_WHAT IS BEING ASKED_
Each entry is to be restated word for word, with nothing omitted.

[Dataset entries]
Approximate values from a learned model for real and hypothetical materials (not simulated directly):

ScRh5Si (P4/mmm) was studied in ML-r2SCAN, where its stiffness matrix element C13 equals 166 GPa. Ba2SnO3 (Immm) was studied in ML-r2SCAN, where its stiffness matrix element C13 equals 47 GPa. Ba21Mg3Ni8Ag4F4 (R3) was studied in ML-r2SCAN, where its stiffness matrix element C13 equals 16 GPa. Mg2PtSn3 (P-3, #147) was studied in ML-r2SCAN, where its stiffness matrix element C13 equals 47 GPa. Within ML-r2SCAN, NpMn6Ag3MoS14 (P4/mmm) is found to have a stiffness matrix element C13 of 54 GPa. ThBiTe (P4/nmm, #129) was studied in ML-r²SCAN+rVV10, where its stiffness matrix element C13 equals 49 GPa. Y2CdHfO6 (P21/c) was studied in ML-r²SCAN+U, where its stiffness matrix element C13 equals 107 GPa. Within ML-r2SCAN, Nd6Si8Sb4Pd5Pt10 (P3m1, #156) is found to have a stiffness matrix element C13 of 101 GPa. Within ML-r2SCAN, BaCa2Zn2In2 (I2_12_12_1, #24) is found to have a stiffness matrix element C13 of 19 GPa. NbSiPd5Pt6 (Pmn2_1, #31) was studied in ML-r2SCAN, where its stiffness matrix element C13 equals 182 GPa. Mn5Cr4W2O21 (Cmmm, #65) was studied in ML-r²SCAN+U, where its stiffness matrix element C13 equals 135 GPa. Ba5PdN (C2/c, #15) was studied in ML-r2SCAN, where its stiffness matrix element C13 equals 7 GPa.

Compound, Method, Remark, Mass density (ρ) [g cm⁻³]
amorphous Si0.64Al0.2Y0.13B0.03O0.872N0.632, ML-r²SCAN+rVV10, a learned potential made the glass, 3.17
amorphous (Bi2O3)0.274(TiO2)0.395(TeO2)0.331, ML-r²SCAN+rVV10, a learned potential made the glass, 6.57
amorphous (Ta2O5)0.55(Y2O3)0.45, ML-r²SCAN+rVV10, a learned potential made the glass, 7.02
amorphous Al0.42Hf0.35Sr0.23O0.685N0.583, ML-r²SCAN+rVV10, a learned potential made the glass, 5.94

Estimates, from a fitted model

For each compound: ML-estimated mean atomic volume [Å³ per atom]; ML-estimated bulk modulus [GPa]
I4/mmm Cs2Sm2Ti3O10 is 14.3 99
C3ClLi9OPdS is 12.8 46.3
Cl3DyH12O6 is 11.2 24.3
H6HfLi2O6 is 8.6 46.8
SrCaV2O7 is 14.0 64
Cs6CuI8 is 48 11.4
As2Ga2Sr is 24 60
CrCa5O6 is 13.3 122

_RESULT_
Approximate values from a learned model for real and hypothetical materials (not simulated directly):

ScRh5Si (P4/mmm) was studied in ML-r2SCAN, where its stiffness matrix element C13 equals 166 GPa. Ba2SnO3 (Immm) was studied in ML-r2SCAN, where its stiffness matrix element C13 equals 47 GPa. Ba21Mg3Ni8Ag4F4 (R3) was studied in ML-r2SCAN, where its stiffness matrix element C13 equals 16 GPa. Mg2PtSn3 (P-3, #147) was studied in ML-r2SCAN, where its stiffness matrix element C13 equals 47 GPa. Within ML-r2SCAN, NpMn6Ag3MoS14 (P4/mmm) is found to have a stiffness matrix element C13 of 54 GPa. ThBiTe (P4/nmm, #129) was studied in ML-r²SCAN+rVV10, where its stiffness matrix element C13 equals 49 GPa. Y2CdHfO6 (P21/c) was studied in ML-r²SCAN+U, where its stiffness matrix element C13 equals 107 GPa. Within ML-r2SCAN, Nd6Si8Sb4Pd5Pt10 (P3m1, #156) is found to have a stiffness matrix element C13 of 101 GPa. Within ML-r2SCAN, BaCa2Zn2In2 (I2_12_12_1, #24) is found to have a stiffness matrix element C13 of 19 GPa. NbSiPd5Pt6 (Pmn2_1, #31) was studied in ML-r2SCAN, where its stiffness matrix element C13 equals 182 GPa. Mn5Cr4W2O21 (Cmmm, #65) was studied in ML-r²SCAN+U, where its stiffness matrix element C13 equals 135 GPa. Ba5PdN (C2/c, #15) was studied in ML-r2SCAN, where its stiffness matrix element C13 equals 7 GPa.

Compound, Method, Remark, Mass density (ρ) [g cm⁻³]
amorphous Si0.64Al0.2Y0.13B0.03O0.872N0.632, ML-r²SCAN+rVV10, a learned potential made the glass, 3.17
amorphous (Bi2O3)0.274(TiO2)0.395(TeO2)0.331, ML-r²SCAN+rVV10, a learned potential made the glass, 6.57
amorphous (Ta2O5)0.55(Y2O3)0.45, ML-r²SCAN+rVV10, a learned potential made the glass, 7.02
amorphous Al0.42Hf0.35Sr0.23O0.685N0.583, ML-r²SCAN+rVV10, a learned potential made the glass, 5.94

Estimates, from a fitted model

For each compound: ML-estimated mean atomic volume [Å³ per atom]; ML-estimated bulk modulus [GPa]
I4/mmm Cs2Sm2Ti3O10 is 14.3 99
C3ClLi9OPdS is 12.8 46.3
Cl3DyH12O6 is 11.2 24.3
H6HfLi2O6 is 8.6 46.8
SrCaV2O7 is 14.0 64
Cs6CuI8 is 48 11.4
As2Ga2Sr is 24 60
CrCa5O6 is 13.3 122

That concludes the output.